• [What you will do]: Restrict the output to the lines below starting at the one that contains "formula; space group; method; remark; result" and ending at the one that contains "ionization energy: 5.59 eV", and restate them word for word, both ends included.

[Dataset entries]
──────────

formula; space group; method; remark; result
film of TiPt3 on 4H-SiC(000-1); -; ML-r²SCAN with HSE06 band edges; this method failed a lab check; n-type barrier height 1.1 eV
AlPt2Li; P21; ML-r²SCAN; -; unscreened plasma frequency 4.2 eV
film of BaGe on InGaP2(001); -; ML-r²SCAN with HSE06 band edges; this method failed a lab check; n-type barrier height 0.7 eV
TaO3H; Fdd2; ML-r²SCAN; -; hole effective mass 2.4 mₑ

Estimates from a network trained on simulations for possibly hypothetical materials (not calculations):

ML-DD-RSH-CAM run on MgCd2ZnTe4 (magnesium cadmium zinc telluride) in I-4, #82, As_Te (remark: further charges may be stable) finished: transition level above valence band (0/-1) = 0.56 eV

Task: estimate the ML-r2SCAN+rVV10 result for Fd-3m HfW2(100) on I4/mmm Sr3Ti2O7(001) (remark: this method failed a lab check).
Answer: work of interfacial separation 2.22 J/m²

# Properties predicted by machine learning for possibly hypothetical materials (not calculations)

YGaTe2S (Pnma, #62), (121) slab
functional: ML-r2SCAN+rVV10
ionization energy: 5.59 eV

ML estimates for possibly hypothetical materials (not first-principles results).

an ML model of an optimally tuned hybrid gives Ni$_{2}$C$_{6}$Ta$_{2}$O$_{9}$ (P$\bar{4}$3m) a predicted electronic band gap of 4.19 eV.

──────────

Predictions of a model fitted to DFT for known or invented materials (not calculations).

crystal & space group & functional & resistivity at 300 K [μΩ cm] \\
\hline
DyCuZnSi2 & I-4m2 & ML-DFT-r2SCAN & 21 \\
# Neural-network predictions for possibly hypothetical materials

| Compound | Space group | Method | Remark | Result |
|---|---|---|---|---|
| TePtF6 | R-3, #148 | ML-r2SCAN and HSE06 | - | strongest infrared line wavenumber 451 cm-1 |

──────────

• [Problem solution]:
formula; space group; method; remark; result
film of TiPt3 on 4H-SiC(000-1); -; ML-r²SCAN with HSE06 band edges; this method failed a lab check; n-type barrier height 1.1 eV
AlPt2Li; P21; ML-r²SCAN; -; unscreened plasma frequency 4.2 eV
film of BaGe on InGaP2(001); -; ML-r²SCAN with HSE06 band edges; this method failed a lab check; n-type barrier height 0.7 eV
TaO3H; Fdd2; ML-r²SCAN; -; hole effective mass 2.4 mₑ

Estimates from a network trained on simulations for possibly hypothetical materials (not calculations):

ML-DD-RSH-CAM run on MgCd2ZnTe4 (magnesium cadmium zinc telluride) in I-4, #82, As_Te (remark: further charges may be stable) finished: transition level above valence band (0/-1) = 0.56 eV

Task: estimate the ML-r2SCAN+rVV10 result for Fd-3m HfW2(100) on I4/mmm Sr3Ti2O7(001) (remark: this method failed a lab check).
Answer: work of interfacial separation 2.22 J/m²

# Properties predicted by machine learning for possibly hypothetical materials (not calculations)

YGaTe2S (Pnma, #62), (121) slab
functional: ML-r2SCAN+rVV10
ionization energy: 5.59 eV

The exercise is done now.